## WHAT YOU SHOULD DO
If a line in the records contains the string "atoms", show that line.
★ ★ ★ ★
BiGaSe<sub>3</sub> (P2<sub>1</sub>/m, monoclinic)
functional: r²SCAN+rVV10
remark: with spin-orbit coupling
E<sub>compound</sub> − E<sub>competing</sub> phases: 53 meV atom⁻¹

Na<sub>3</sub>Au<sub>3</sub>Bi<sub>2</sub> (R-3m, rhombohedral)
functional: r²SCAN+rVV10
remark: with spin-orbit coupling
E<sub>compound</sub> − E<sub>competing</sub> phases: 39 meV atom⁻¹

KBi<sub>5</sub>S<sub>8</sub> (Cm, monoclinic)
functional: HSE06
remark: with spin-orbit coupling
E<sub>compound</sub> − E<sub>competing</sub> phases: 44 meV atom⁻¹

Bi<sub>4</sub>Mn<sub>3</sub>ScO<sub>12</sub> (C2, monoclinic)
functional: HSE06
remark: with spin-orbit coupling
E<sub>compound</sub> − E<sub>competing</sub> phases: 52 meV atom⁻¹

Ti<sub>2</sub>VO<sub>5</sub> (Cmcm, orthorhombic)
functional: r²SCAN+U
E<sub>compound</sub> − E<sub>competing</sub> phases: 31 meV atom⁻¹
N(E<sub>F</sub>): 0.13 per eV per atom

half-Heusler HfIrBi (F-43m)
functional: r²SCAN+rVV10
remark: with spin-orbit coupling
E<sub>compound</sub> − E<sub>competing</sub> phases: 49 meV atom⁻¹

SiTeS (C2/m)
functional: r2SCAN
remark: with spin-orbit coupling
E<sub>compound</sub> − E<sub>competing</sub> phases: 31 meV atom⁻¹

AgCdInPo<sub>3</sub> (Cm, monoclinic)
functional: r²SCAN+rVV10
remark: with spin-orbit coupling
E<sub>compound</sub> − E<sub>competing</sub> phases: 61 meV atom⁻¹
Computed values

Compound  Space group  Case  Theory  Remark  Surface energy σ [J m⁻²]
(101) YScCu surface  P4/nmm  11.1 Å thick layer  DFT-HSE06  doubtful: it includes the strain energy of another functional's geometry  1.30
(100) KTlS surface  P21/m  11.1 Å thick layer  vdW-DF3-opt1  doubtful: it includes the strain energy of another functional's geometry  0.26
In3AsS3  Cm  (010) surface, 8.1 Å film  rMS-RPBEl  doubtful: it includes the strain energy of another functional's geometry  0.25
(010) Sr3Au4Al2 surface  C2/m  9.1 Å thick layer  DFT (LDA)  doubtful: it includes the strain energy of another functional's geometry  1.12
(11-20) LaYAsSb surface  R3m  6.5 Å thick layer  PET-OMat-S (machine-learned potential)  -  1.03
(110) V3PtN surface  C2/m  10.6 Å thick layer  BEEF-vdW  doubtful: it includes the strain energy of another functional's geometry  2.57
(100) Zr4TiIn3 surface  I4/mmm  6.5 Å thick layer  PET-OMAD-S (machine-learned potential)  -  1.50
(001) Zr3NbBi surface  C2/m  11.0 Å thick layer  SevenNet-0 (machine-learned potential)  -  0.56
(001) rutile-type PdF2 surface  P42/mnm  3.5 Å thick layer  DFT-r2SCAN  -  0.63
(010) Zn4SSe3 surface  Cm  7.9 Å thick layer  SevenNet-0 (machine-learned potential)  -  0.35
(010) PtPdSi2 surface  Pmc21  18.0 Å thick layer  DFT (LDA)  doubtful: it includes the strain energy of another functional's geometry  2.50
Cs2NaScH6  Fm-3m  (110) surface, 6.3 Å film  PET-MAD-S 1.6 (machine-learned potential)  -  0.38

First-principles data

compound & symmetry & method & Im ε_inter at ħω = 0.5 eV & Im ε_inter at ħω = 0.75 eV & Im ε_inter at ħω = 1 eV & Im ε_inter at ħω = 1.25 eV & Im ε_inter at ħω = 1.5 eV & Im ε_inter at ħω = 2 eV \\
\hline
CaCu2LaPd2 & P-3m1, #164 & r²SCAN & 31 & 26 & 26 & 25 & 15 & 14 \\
★ ★ ★ ★
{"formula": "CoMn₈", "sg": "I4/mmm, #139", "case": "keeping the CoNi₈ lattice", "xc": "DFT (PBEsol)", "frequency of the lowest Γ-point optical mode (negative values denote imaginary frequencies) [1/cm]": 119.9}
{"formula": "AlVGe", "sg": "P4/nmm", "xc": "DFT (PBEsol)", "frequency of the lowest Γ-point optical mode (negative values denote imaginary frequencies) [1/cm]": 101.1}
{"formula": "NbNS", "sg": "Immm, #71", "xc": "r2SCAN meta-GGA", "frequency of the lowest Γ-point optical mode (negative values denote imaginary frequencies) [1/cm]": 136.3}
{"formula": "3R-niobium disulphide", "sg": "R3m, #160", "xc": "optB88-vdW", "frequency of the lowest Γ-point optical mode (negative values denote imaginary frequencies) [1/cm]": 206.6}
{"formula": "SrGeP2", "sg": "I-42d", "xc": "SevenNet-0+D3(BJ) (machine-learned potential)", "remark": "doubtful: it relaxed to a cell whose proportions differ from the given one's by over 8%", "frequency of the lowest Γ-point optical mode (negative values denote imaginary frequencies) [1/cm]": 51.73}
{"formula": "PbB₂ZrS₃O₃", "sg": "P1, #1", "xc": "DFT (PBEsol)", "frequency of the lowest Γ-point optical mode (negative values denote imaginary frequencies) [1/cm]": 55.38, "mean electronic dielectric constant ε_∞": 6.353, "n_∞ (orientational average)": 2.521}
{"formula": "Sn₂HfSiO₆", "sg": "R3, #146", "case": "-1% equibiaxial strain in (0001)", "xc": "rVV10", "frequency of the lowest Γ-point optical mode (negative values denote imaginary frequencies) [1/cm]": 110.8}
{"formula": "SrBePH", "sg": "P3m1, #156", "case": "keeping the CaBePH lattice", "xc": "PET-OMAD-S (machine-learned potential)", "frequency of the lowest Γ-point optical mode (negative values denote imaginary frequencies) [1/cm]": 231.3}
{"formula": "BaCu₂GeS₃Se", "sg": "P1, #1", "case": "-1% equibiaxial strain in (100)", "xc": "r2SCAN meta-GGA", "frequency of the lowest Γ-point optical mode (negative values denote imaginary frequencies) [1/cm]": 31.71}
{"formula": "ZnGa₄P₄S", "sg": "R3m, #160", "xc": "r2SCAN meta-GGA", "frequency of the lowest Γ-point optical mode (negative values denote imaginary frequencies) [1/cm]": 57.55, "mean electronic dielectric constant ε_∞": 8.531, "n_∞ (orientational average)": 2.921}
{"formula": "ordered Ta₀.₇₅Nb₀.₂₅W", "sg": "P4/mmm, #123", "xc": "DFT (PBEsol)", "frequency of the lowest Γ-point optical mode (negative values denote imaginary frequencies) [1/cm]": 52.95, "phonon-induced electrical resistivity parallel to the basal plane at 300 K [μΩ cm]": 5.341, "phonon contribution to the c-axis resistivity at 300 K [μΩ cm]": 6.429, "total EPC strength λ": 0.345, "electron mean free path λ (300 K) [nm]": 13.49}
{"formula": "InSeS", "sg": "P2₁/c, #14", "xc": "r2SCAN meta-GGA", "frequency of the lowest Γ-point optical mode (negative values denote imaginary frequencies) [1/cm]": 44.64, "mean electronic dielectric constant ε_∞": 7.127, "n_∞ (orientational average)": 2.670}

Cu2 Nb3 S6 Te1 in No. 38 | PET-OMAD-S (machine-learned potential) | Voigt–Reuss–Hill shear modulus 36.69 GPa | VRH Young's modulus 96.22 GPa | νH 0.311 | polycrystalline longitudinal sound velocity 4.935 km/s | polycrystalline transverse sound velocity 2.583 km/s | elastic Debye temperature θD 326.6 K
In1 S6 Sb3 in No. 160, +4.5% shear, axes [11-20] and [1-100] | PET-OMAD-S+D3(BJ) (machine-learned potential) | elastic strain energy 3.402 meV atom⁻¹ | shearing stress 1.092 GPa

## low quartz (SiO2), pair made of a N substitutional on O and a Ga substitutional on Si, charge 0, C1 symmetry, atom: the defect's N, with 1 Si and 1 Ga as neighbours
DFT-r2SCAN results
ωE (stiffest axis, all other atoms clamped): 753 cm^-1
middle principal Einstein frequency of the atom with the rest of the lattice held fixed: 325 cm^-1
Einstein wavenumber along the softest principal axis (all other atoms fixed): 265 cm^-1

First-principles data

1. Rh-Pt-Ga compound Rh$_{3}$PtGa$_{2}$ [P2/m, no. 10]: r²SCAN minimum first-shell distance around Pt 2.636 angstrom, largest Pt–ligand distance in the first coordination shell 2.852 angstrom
★ ★ ★ ★
## RESPONSE BOX
ωE (stiffest axis, all other atoms clamped): 753 cm^-1
Einstein wavenumber along the softest principal axis (all other atoms fixed): 265 cm^-1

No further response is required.